[WORK TO COMPLETE] Search the material for the word "obtain" and copy every line in which it occurs.

[DATA SHOWN]
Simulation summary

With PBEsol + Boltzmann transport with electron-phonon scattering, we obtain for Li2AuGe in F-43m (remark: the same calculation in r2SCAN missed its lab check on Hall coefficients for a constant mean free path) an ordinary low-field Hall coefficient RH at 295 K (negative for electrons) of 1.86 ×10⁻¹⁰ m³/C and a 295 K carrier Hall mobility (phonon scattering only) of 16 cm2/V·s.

* * *

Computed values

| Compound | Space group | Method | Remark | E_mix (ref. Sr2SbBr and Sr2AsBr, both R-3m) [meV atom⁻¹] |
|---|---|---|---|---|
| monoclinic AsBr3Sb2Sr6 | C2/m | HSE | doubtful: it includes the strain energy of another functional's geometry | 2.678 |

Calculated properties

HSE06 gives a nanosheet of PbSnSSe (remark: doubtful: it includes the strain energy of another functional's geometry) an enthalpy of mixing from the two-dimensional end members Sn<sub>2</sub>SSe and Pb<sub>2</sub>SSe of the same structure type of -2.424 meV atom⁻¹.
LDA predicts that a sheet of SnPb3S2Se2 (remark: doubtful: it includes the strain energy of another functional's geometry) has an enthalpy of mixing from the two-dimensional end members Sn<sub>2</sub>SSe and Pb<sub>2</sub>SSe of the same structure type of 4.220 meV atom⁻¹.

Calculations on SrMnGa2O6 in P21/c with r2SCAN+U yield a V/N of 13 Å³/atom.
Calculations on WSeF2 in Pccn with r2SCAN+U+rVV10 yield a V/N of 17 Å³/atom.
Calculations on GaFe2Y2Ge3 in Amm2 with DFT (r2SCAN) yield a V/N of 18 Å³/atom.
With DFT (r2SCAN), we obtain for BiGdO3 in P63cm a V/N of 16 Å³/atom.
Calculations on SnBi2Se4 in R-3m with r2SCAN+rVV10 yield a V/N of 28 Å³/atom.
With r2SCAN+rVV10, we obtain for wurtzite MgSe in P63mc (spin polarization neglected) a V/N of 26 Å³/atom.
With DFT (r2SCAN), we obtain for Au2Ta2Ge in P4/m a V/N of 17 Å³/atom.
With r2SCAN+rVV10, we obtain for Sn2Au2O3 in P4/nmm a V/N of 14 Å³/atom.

[RESPONSE TO THE TASK]
With PBEsol + Boltzmann transport with electron-phonon scattering, we obtain for Li2AuGe in F-43m (remark: the same calculation in r2SCAN missed its lab check on Hall coefficients for a constant mean free path) an ordinary low-field Hall coefficient RH at 295 K (negative for electrons) of 1.86 ×10⁻¹⁰ m³/C and a 295 K carrier Hall mobility (phonon scattering only) of 16 cm2/V·s.
With DFT (r2SCAN), we obtain for BiGdO3 in P63cm a V/N of 16 Å³/atom.
With r2SCAN+rVV10, we obtain for wurtzite MgSe in P63mc (spin polarization neglected) a V/N of 26 Å³/atom.
With DFT (r2SCAN), we obtain for Au2Ta2Ge in P4/m a V/N of 17 Å³/atom.
With r2SCAN+rVV10, we obtain for Sn2Au2O3 in P4/nmm a V/N of 14 Å³/atom.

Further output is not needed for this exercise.